• YOUR OBJECTIVE: Look below for the line with "energy 1.20 J m-2". Extract that line and each one after it through the last, word for word.

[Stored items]

Crystal  Space group  Case  Functional  Remark  Result
NaK2ErI6  C2, #5  -  ML-r²SCAN+rVV10  without LO-TO splitting  highest-frequency Γ mode without LO–TO splitting 161 1/cm
AlAs/Zn0.75Hg0.25S, pseudomorphic on InP(110)  -  -  ML-HSE06 with spin–orbit coupling  this method failed a lab check  VBM of AlAs relative to Hg0.25Zn0.75S 0.60 eV
Cs2CdGeSe4  I-42m  (101) surface, from the bulk band edges  ML-DFT (r2SCAN)  -  ionization potential 4.63 eV
Ca2ScGaO5  Ima2  -  ML-DFT (r2SCAN)  -  electronic contribution to the dielectric constant from r2SCAN 3.70
ZnTaNbO6  P2_12_12, #18  -  ML-r²SCAN+U and HSE06  -  optical dielectric constant 4.73
amorphous Bi0.78Te0.22O1.61  -  -  ML-r²SCAN+rVV10  a learned potential made the glass  Young's modulus 40.4 GPa
CuCd2GaSe4  Pmn21  (100) surface  ML-r²SCAN+rVV10  -  surface formation energy 0.49 J m-2
Ba2SrOs3Sc3P6  F222, #22  -  ML-DFT (r2SCAN)  -  formation energy from the elements -1.11 eV atom⁻¹
Ru63Cu  Fmm2, #42  -  ML-DFT (r2SCAN)  -  formation energy from the elements 0.03 eV atom⁻¹
Y11Si10  I4/mmm, #139  (112) face  ML-DFT (r2SCAN)  -  E_vac − EF 3.05 eV
tetragonal Ta2Si(101) contact to tetragonal Ca4As2O(001)  -  -  ML-r²SCAN+rVV10 with HSE06 band edges  this method failed a lab check  Ec − EF at the interface 0.35 eV
amorphous Sn0.55Zr0.3Ba0.15O1.85  -  -  ML-r²SCAN+rVV10  a learned potential made the glass  Young's modulus 105 GPa
Bi5GaSi6O21  C2, #5  -  ML-DFT (r2SCAN)  -  mean linear CTE at 300 K 4.7 ppm/K
Mg4ZnHf3N8  R-3m  -  ML-DFT (r2SCAN)  -  formation energy from the elements -1.25 eV atom⁻¹
HfIr3 on AlAs(001)  -  -  ML-r²SCAN with HSE06 band edges  this method failed a lab check  Ec − EF at the interface 0.82 eV
TlAgTe2  I-42d  -  ML-r²SCAN+rVV10  -  formation energy from the elements -0.13 eV atom⁻¹
Mg(0001)/TiSi2(111) (C49 structure) interface  -  -  ML-r²SCAN+rVV10  this method failed a lab check  interfacial work of separation 1.56 J m-2
La0.5Y0.5InO3/SrSnO3 on BaHf0.75Ti0.25O3(001)  -  -  an ML model of a dielectric-dependent hybrid with spin–orbit coupling  this method failed a lab check  VBM of La0.5Y0.5InO3 relative to SrSnO3 0.67 eV
Ag2GeTeS2  Imm2, #44  (100) face, from the bulk band edges  ML-hybrid DFT (HSE06)  -  ionization potential 5.65 eV
1L WS2/Ta(111)  -  -  ML-r²SCAN+rVV10 with HSE06 band edges  this method failed a lab check  Ec − EF at the interface 0.62 eV
Ni(001)/C(111) (diamond structure) interface  -  -  ML-r²SCAN+rVV10 with HSE06 band edges  -  Ec − EF at the interface 3.98 eV
amorphous Al0.83Bi0.09Hf0.08OxNy (N/(N+O) = 0.37)  -  -  ML-DFT (r2SCAN)  a learned potential made the glass  zero-frequency dielectric constant 11.8
Tb4PtGa12  Im-3m, #229  (211) face  ML-DFT (r2SCAN)  -  surface formation energy 1.20 J m-2
PaNiSn  F-43m, #216  (331) face  ML-DFT-PBEsol  -  E_vac − EF 3.76 eV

• EXERCISE RESPONSE:
Tb4PtGa12  Im-3m, #229  (211) face  ML-DFT (r2SCAN)  -  surface formation energy 1.20 J m-2
PaNiSn  F-43m, #216  (331) face  ML-DFT-PBEsol  -  E_vac − EF 3.76 eV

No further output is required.